The response must consist of the lines below from the one with "B -0.349 -2.395 3.269" through the one with "C 2.758 -11.188 4.085", exactly as they appear and with both ends kept.

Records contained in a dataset
☆ ☆ ☆
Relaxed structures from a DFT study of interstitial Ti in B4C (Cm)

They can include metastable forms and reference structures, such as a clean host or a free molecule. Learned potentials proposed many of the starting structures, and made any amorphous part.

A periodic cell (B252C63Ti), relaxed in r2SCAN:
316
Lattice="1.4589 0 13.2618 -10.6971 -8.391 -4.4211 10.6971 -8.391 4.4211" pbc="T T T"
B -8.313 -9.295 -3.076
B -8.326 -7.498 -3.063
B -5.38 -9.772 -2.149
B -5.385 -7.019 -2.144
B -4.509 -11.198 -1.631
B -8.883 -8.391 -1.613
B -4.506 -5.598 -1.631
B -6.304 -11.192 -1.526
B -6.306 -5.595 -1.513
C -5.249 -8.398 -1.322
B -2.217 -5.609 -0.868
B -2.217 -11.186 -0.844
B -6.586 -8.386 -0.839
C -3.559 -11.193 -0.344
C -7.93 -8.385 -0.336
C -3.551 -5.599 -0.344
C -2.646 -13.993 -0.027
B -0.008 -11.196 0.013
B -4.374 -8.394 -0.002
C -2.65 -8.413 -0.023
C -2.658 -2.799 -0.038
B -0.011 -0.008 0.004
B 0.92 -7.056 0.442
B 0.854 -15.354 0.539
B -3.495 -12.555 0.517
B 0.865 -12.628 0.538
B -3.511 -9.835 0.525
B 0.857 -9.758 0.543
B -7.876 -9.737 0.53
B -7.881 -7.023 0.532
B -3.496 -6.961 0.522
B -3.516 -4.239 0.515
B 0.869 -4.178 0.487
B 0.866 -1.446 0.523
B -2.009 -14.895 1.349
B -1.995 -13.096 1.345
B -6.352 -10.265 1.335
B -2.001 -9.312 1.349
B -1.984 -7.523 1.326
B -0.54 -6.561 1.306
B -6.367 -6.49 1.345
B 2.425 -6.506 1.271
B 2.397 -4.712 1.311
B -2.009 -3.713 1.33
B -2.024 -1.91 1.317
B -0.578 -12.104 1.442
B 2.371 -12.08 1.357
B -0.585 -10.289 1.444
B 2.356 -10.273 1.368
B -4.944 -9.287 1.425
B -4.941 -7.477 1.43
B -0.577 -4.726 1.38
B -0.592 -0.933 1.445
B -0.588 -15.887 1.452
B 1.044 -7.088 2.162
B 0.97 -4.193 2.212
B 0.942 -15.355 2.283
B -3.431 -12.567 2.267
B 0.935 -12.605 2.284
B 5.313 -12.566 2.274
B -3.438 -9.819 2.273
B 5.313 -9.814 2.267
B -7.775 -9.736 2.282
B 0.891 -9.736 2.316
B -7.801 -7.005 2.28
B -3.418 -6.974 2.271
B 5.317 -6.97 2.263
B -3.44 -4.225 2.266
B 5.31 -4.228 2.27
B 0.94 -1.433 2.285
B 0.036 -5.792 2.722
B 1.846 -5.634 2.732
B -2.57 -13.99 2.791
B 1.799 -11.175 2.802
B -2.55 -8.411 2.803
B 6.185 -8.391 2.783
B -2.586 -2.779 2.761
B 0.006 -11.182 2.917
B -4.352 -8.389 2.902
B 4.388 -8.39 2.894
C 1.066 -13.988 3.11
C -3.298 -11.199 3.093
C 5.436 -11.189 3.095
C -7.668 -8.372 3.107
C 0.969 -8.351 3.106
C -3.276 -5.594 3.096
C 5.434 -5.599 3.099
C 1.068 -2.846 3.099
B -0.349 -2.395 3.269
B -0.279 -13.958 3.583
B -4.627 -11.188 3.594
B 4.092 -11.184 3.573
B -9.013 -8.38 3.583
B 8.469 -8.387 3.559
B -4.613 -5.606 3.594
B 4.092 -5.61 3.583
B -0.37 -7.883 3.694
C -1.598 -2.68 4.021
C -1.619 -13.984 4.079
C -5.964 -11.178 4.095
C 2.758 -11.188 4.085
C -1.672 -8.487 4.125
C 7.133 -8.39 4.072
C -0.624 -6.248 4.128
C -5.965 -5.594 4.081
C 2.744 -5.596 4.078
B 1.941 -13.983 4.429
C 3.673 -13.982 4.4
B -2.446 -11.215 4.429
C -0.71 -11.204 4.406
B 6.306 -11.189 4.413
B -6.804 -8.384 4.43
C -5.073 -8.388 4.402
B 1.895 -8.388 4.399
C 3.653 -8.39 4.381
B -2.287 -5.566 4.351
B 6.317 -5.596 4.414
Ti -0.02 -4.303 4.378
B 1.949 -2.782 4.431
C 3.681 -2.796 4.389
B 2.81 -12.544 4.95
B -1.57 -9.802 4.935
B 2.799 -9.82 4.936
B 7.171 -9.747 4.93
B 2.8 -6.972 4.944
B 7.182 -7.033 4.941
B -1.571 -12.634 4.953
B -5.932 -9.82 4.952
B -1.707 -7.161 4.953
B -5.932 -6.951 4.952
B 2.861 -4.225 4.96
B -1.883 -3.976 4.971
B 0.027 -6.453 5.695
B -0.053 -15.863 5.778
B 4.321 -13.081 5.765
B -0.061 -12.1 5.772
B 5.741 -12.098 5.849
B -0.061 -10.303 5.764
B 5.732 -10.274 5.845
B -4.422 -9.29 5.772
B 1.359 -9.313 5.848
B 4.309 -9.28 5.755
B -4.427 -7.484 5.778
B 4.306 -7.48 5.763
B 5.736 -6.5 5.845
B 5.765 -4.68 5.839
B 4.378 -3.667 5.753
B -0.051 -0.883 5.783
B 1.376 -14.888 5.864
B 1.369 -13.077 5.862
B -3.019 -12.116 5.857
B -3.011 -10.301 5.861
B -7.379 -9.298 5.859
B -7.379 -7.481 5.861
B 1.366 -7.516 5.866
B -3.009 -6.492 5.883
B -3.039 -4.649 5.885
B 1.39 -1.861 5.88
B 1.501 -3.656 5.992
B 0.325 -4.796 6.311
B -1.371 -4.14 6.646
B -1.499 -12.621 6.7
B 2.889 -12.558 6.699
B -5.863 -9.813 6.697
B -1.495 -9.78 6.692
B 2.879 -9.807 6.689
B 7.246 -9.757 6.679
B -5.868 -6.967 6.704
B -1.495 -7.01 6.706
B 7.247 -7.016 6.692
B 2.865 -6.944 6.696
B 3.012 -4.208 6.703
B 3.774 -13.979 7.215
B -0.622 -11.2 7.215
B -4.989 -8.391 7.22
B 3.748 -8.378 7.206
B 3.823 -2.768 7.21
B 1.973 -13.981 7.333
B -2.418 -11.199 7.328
☆ ☆ ☆
* [RESPONSE TO THIS TASK]
B -0.349 -2.395 3.269
B -0.279 -13.958 3.583
B -4.627 -11.188 3.594
B 4.092 -11.184 3.573
B -9.013 -8.38 3.583
B 8.469 -8.387 3.559
B -4.613 -5.606 3.594
B 4.092 -5.61 3.583
B -0.37 -7.883 3.694
C -1.598 -2.68 4.021
C -1.619 -13.984 4.079
C -5.964 -11.178 4.095
C 2.758 -11.188 4.085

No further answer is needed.